#### Work task:
In the entries below, find the line with "Ru(0001) on R-3m" and the line with "on TaSi2(0001) (C40". Return those two lines and all lines between them, exactly.

#### Material for the task:
##############################

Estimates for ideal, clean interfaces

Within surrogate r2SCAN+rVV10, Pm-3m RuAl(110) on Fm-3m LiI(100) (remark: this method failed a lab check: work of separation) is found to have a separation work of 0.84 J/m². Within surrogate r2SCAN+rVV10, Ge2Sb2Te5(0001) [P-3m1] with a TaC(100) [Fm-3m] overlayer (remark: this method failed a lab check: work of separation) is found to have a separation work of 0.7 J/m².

##############################

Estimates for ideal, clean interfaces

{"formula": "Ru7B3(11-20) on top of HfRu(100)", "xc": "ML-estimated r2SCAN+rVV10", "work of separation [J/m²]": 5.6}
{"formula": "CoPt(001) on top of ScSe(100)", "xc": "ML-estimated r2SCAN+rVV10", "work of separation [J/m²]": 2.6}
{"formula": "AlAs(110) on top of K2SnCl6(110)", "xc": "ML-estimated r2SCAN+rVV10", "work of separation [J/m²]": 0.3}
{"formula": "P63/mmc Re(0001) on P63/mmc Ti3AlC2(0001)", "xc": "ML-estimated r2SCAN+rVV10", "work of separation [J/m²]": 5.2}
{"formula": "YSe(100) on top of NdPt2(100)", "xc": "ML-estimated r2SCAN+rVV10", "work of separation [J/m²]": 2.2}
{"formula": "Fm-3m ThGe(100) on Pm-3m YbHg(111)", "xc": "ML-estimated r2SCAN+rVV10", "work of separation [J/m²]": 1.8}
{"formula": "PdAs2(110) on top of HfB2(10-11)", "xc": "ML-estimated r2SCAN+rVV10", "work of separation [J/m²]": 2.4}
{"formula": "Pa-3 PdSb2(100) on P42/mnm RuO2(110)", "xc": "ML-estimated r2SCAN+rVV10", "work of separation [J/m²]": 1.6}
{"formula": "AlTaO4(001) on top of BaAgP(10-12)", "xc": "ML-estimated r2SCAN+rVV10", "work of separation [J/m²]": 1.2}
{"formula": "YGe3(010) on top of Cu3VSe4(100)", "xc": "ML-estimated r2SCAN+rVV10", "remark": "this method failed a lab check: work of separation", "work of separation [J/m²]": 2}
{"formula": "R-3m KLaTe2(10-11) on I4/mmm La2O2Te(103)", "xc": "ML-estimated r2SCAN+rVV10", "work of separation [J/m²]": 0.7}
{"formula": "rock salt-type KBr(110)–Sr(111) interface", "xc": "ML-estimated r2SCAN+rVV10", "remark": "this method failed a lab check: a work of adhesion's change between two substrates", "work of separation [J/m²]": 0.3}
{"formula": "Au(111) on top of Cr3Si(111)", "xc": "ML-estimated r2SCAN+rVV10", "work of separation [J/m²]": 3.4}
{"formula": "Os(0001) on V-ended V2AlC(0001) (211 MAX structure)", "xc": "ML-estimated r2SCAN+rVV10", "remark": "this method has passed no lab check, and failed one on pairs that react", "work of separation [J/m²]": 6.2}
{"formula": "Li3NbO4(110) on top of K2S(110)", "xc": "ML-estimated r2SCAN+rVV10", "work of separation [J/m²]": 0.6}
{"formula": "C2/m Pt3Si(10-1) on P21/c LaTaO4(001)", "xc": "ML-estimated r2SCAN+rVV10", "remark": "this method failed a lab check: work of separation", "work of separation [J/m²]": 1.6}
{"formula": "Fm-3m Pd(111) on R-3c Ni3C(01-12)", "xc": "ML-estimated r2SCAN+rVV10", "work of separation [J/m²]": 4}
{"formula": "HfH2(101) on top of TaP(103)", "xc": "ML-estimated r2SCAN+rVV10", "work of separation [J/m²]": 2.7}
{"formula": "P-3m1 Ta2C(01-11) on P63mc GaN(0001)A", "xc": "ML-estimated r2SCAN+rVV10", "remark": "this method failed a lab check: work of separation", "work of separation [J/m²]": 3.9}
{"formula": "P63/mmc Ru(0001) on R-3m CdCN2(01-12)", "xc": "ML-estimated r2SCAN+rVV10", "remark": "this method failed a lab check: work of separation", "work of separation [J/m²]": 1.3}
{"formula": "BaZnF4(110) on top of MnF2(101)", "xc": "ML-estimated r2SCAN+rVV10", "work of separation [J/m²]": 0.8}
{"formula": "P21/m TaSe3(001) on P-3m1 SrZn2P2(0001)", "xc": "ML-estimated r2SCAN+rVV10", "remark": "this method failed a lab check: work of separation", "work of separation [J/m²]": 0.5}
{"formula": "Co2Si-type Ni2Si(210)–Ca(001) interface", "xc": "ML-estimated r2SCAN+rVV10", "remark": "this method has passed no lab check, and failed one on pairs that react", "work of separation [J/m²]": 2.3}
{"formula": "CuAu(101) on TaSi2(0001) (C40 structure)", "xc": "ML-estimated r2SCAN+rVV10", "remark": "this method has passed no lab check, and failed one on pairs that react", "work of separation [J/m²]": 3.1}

##############################

#### Response below:
{"formula": "P63/mmc Ru(0001) on R-3m CdCN2(01-12)", "xc": "ML-estimated r2SCAN+rVV10", "remark": "this method failed a lab check: work of separation", "work of separation [J/m²]": 1.3}
{"formula": "BaZnF4(110) on top of MnF2(101)", "xc": "ML-estimated r2SCAN+rVV10", "work of separation [J/m²]": 0.8}
{"formula": "P21/m TaSe3(001) on P-3m1 SrZn2P2(0001)", "xc": "ML-estimated r2SCAN+rVV10", "remark": "this method failed a lab check: work of separation", "work of separation [J/m²]": 0.5}
{"formula": "Co2Si-type Ni2Si(210)–Ca(001) interface", "xc": "ML-estimated r2SCAN+rVV10", "remark": "this method has passed no lab check, and failed one on pairs that react", "work of separation [J/m²]": 2.3}
{"formula": "CuAu(101) on TaSi2(0001) (C40 structure)", "xc": "ML-estimated r2SCAN+rVV10", "remark": "this method has passed no lab check, and failed one on pairs that react", "work of separation [J/m²]": 3.1}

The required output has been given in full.